#### WHAT TO PRODUCE
Your task is to copy all of the data exactly.

#### GIVEN ENTRIES
Relaxed crystal structures

Rb2HfW3O12 (R-3m), relaxed in r2SCAN+rVV10:
{"group": "R-3m", "cell": {"a": 7.291, "c": 18.136}, "sites": [["Rb", "6c", 0, 0, 0.3692], ["Hf", "3a", 0, 0, 0], ["W", "9d", 0.5, 0, 0.5], ["O", "18h", 0.1234, 0.8766, 0.1842], ["O", "18h", 0.1329, 0.8671, 0.9341]]}

WO3 (P-421c), relaxed in r2SCAN+rVV10:
{"group": "P-42_1c", "cell": {"a": 7.362, "c": 7.61}, "sites": [["W", "8e", 0.2605, 0.2604, 0.2841], ["O", "8e", 0.5046, 0.2902, 0.2947], ["O", "8e", 0.2048, 0.5029, 0.2821], ["O", "8e", 0.212, 0.2113, 0.5064]]}

WO3 (P63), relaxed in r2SCAN+rVV10:
{"group": "P6_3", "cell": {"a": 7.333, "c": 7.506}, "sites": [["W", "6c", 0.4678, 0.9965, 0.2785], ["O", "6c", 0.4233, 0.2163, 0.2895], ["O", "6c", 0.5774, 0.7941, 0.2308], ["O", "6c", 0.4724, 0.9499, 0.513]]}

WO3 (P31c), relaxed in r2SCAN+rVV10:
{"group": "P31c", "cell": {"a": 7.3, "c": 7.611}, "sites": [["W", "6c", 0.4702, 0.9957, 0.281], ["O", "6c", 0.4242, 0.2178, 0.2855], ["O", "6c", 0.5767, 0.7953, 0.2303], ["O", "6c", 0.4669, 0.9516, 0.511]]}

#### WRITTEN REPLY
Relaxed crystal structures

Rb2HfW3O12 (R-3m), relaxed in r2SCAN+rVV10:
{"group": "R-3m", "cell": {"a": 7.291, "c": 18.136}, "sites": [["Rb", "6c", 0, 0, 0.3692], ["Hf", "3a", 0, 0, 0], ["W", "9d", 0.5, 0, 0.5], ["O", "18h", 0.1234, 0.8766, 0.1842], ["O", "18h", 0.1329, 0.8671, 0.9341]]}

WO3 (P-421c), relaxed in r2SCAN+rVV10:
{"group": "P-42_1c", "cell": {"a": 7.362, "c": 7.61}, "sites": [["W", "8e", 0.2605, 0.2604, 0.2841], ["O", "8e", 0.5046, 0.2902, 0.2947], ["O", "8e", 0.2048, 0.5029, 0.2821], ["O", "8e", 0.212, 0.2113, 0.5064]]}

WO3 (P63), relaxed in r2SCAN+rVV10:
{"group": "P6_3", "cell": {"a": 7.333, "c": 7.506}, "sites": [["W", "6c", 0.4678, 0.9965, 0.2785], ["O", "6c", 0.4233, 0.2163, 0.2895], ["O", "6c", 0.5774, 0.7941, 0.2308], ["O", "6c", 0.4724, 0.9499, 0.513]]}

WO3 (P31c), relaxed in r2SCAN+rVV10:
{"group": "P31c", "cell": {"a": 7.3, "c": 7.611}, "sites": [["W", "6c", 0.4702, 0.9957, 0.281], ["O", "6c", 0.4242, 0.2178, 0.2855], ["O", "6c", 0.5767, 0.7953, 0.2303], ["O", "6c", 0.4669, 0.9516, 0.511]]}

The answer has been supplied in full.